Goal of the exercise
From the first line to the last, retype the listing without any alteration.

=== Data provided ===

compound & case & functional & mean Si–Si distance (defect Si to 3 neighbours) [Å] \\
\hline
β-Si$_3$N$_4$ & Si interstitial ($\mathrm{Si_{i}}$), defect charge -3, point group C3h & RPBE at r2SCAN's lattice & 2.351 \\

===

Answer to this exercise
compound & case & functional & mean Si–Si distance (defect Si to 3 neighbours) [Å] \\
\hline
β-Si$_3$N$_4$ & Si interstitial ($\mathrm{Si_{i}}$), defect charge -3, point group C3h & RPBE at r2SCAN's lattice & 2.351 \\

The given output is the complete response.